» WORK INSTRUCTION: Every line in the data below from the one containing "Calculations on the gas-phase reaction SnH2(OH2)" down to the one containing "With r2SCAN-D4//PBE0-D3(BJ), we", both included, must be retyped exactly; no other line is to appear.

» INFORMATION SHOWN:
DFT results

Calculations on the gas-phase reaction Ti(iBu)Cl3 → TiCl3 + iBu with PBE0-D3(BJ) yield a bond dissociation enthalpy at 298 K of 202.2 kJ/mol and a ΔrS(298 K, 1 bar) of 190 J/(mol K).

With ωB97M(2)//PBE0-D3(BJ), we obtain for the gas-phase reaction AsMe2(NEt2) → AsMe2 + NEt2 (remark: not checked against measurements) a bond dissociation enthalpy at 298 K of 242.9 kJ/mol.

Calculations on the gas-phase reaction IrCp(C2H4)(CO) → IrCp(C2H4) + CO with ωB97M-V//PBE0-D3(BJ) (remark: not checked against measurements) yield a bond dissociation enthalpy at 298 K of 239.3 kJ/mol, a G(products) − G(reactants) at 298 K and 1 bar of 192 kJ/mol, a G(products) − G(reactants) at 500 K and 1 bar of 159 kJ/mol and a G(products) − G(reactants) at 700 K and 1 bar of 127 kJ/mol.

Calculations on the gas-phase reaction WF5Br → WF5 + Br with CCSD(T)//PBE0-D3(BJ) yield a bond dissociation enthalpy at 298 K of 247.6 kJ/mol.

Calculations on the gas-phase reaction Ni(dmae)2 → Ni(dmae) + dmae (dmae: 2-dimethylaminoethoxo) with r2SCAN-D4//PBE0-D3(BJ) (remark: not checked against measurements; a ground state's spin is unsure) yield a bond dissociation enthalpy at 298 K of 428.8 kJ/mol.

With ωB97M-V//PBE0-D3(BJ), we obtain for the gas-phase reaction Si(OMe)3(iPr-amd) → Si(OMe)3 + iPr-amd (iPr-amd: N,N'-diisopropylacetamidinato) (remark: not checked against measurements) a bond dissociation enthalpy at 298 K of 436.8 kJ/mol, a G(products) − G(reactants) at 298 K and 1 bar of 367 kJ/mol, a G(products) − G(reactants) at 500 K and 1 bar of 320 kJ/mol and a G(products) − G(reactants) at 700 K and 1 bar of 274 kJ/mol.

Calculations on the gas-phase reaction Nb(SiH3)F4 → NbF4 + SiH3 with PBE0-D3(BJ) (remark: not checked against measurements) yield a bond dissociation enthalpy at 298 K of 170.3 kJ/mol and a ΔrS(298 K, 1 bar) of 144 J/(mol K).

Calculations on the gas-phase reaction FeCpH(CO)2 → FeCpH(CO) + CO with ωB97M(2)//PBE0-D3(BJ) (remark: this method missed its lab check; far from the other functionals) yield a bond dissociation enthalpy at 298 K of 322.2 kJ/mol.

With PBE0-D3(BJ), we obtain for the gas-phase reaction In(OMe) → In + OMe (remark: not checked against measurements; spin-orbit coupling is treated only roughly) a bond dissociation enthalpy at 298 K of 313.4 kJ/mol and a ΔrS(298 K, 1 bar) of 101 J/(mol K).

With ωB97M(2)//PBE0-D3(BJ), we obtain for the gas-phase reaction TeCl(NEtMe) → TeCl + NEtMe (remark: not checked against measurements; spin-orbit coupling is treated only roughly) a bond dissociation enthalpy at 298 K of 202.9 kJ/mol.

With ωB97M-V//PBE0-D3(BJ), we obtain for the gas-phase reaction TaCl5(NCMe) → TaCl5 + MeCN (NCMe: acetonitrile) (remark: not checked against measurements) a bond dissociation enthalpy at 298 K of 78.1 kJ/mol, a G(products) − G(reactants) at 298 K and 1 bar of 33 kJ/mol, a G(products) − G(reactants) at 500 K and 1 bar of 0.0 kJ/mol and a G(products) − G(reactants) at 700 K and 1 bar of -31 kJ/mol.

With PBE0-D3(BJ), we obtain for the gas-phase reaction NiCl2(NHMe2) → NiCl2 + HNMe2 (remark: this method missed its lab check) a bond dissociation enthalpy at 298 K of 137.3 kJ/mol and a ΔrS(298 K, 1 bar) of 141 J/(mol K).

With ωB97M(2)//PBE0-D3(BJ), we obtain for the gas-phase reaction Y(dmamp)3 → Y(dmamp)2 + dmamp (dmamp: 1-dimethylamino-2-methyl-2-propoxo) (remark: not checked against measurements; the functionals disagree widely) a bond dissociation enthalpy at 298 K of 537.5 kJ/mol.

Calculations on the gas-phase reaction SiCl3(NHtBu) → SiCl3 + NHtBu with ωB97M-V//PBE0-D3(BJ) (remark: not checked against measurements) yield a bond dissociation enthalpy at 298 K of 443.1 kJ/mol, a G(products) − G(reactants) at 298 K and 1 bar of 385 kJ/mol, a G(products) − G(reactants) at 500 K and 1 bar of 344 kJ/mol and a G(products) − G(reactants) at 700 K and 1 bar of 303 kJ/mol.

With PBE0-D3(BJ), we obtain for the gas-phase reaction Si(OH)4 → Si(OH)3 + OH (remark: not checked against measurements) a bond dissociation enthalpy at 298 K of 549.4 kJ/mol and a ΔrS(298 K, 1 bar) of 172 J/(mol K).

With ωB97M-V//PBE0-D3(BJ), we obtain for the gas-phase reaction Hf(MeCp)(NMe2)3 → Hf(MeCp)(NMe2)2 + NMe2 (remark: not checked against measurements) a bond dissociation enthalpy at 298 K of 376.1 kJ/mol, a G(products) − G(reactants) at 298 K and 1 bar of 316 kJ/mol, a G(products) − G(reactants) at 500 K and 1 bar of 276 kJ/mol and a G(products) − G(reactants) at 700 K and 1 bar of 236 kJ/mol.

With ωB97M-V//PBE0-D3(BJ), we obtain for the gas-phase reaction Fe(PF3)4 → Fe(PF3)3 + PF3 (remark: this method missed its lab check) a bond dissociation enthalpy at 298 K of 132.0 kJ/mol, a G(products) − G(reactants) at 298 K and 1 bar of 79 kJ/mol, a G(products) − G(reactants) at 500 K and 1 bar of 41 kJ/mol and a G(products) − G(reactants) at 700 K and 1 bar of 3 kJ/mol.

Calculations on the gas-phase reaction SnH2(OH2) → SnH2 + H2O with PBE0-D3(BJ) (remark: not checked against measurements) yield a bond dissociation enthalpy at 298 K of 50.7 kJ/mol and a ΔrS(298 K, 1 bar) of 115 J/(mol K).

With CCSD(T)//PBE0-D3(BJ), we obtain for the gas-phase reaction NbF4(OtBu) → NbF4 + OtBu (remark: not checked against measurements) a bond dissociation enthalpy at 298 K of 409.3 kJ/mol.

Calculations on the gas-phase reaction RuCpCl(CO)2 → RuCp(CO)2 + Cl with ωB97M-V//PBE0-D3(BJ) in PySCF (remark: not checked against measurements) yield a bond dissociation enthalpy at 298 K of 329.6 kJ/mol.

With ωB97M(2)//PBE0-D3(BJ), we obtain for the gas-phase reaction BCl(NMe2)2 → B(NMe2)2 + Cl (remark: not checked against measurements) a bond dissociation enthalpy at 298 K of 511.2 kJ/mol.

Calculations on the gas-phase reaction Mn(iPr-fmd)2 → Mn(iPr-fmd) + iPr-fmd (iPr-fmd: N,N'-diisopropylformamidinato) with ωB97M(2)//PBE0-D3(BJ) (remark: not checked against measurements) yield a bond dissociation enthalpy at 298 K of 393.9 kJ/mol.

With r2SCAN-D4//PBE0-D3(BJ), we obtain for the gas-phase reaction NbF5(CO) → NbF5 + CO (remark: not checked against measurements) a bond dissociation enthalpy at 298 K of 32.6 kJ/mol.

With ωB97M-V//PBE0-D3(BJ), we obtain for the gas-phase reaction In(nPr)3 → In(nPr)2 + nPr (remark: not checked against measurements) a bond dissociation enthalpy at 298 K of 252.9 kJ/mol, a G(products) − G(reactants) at 298 K and 1 bar of 191 kJ/mol, a G(products) − G(reactants) at 500 K and 1 bar of 146 kJ/mol and a G(products) − G(reactants) at 700 K and 1 bar of 102 kJ/mol.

» EXPECTED OUTPUT:
Calculations on the gas-phase reaction SnH2(OH2) → SnH2 + H2O with PBE0-D3(BJ) (remark: not checked against measurements) yield a bond dissociation enthalpy at 298 K of 50.7 kJ/mol and a ΔrS(298 K, 1 bar) of 115 J/(mol K).

With CCSD(T)//PBE0-D3(BJ), we obtain for the gas-phase reaction NbF4(OtBu) → NbF4 + OtBu (remark: not checked against measurements) a bond dissociation enthalpy at 298 K of 409.3 kJ/mol.

Calculations on the gas-phase reaction RuCpCl(CO)2 → RuCp(CO)2 + Cl with ωB97M-V//PBE0-D3(BJ) in PySCF (remark: not checked against measurements) yield a bond dissociation enthalpy at 298 K of 329.6 kJ/mol.

With ωB97M(2)//PBE0-D3(BJ), we obtain for the gas-phase reaction BCl(NMe2)2 → B(NMe2)2 + Cl (remark: not checked against measurements) a bond dissociation enthalpy at 298 K of 511.2 kJ/mol.

Calculations on the gas-phase reaction Mn(iPr-fmd)2 → Mn(iPr-fmd) + iPr-fmd (iPr-fmd: N,N'-diisopropylformamidinato) with ωB97M(2)//PBE0-D3(BJ) (remark: not checked against measurements) yield a bond dissociation enthalpy at 298 K of 393.9 kJ/mol.

With r2SCAN-D4//PBE0-D3(BJ), we obtain for the gas-phase reaction NbF5(CO) → NbF5 + CO (remark: not checked against measurements) a bond dissociation enthalpy at 298 K of 32.6 kJ/mol.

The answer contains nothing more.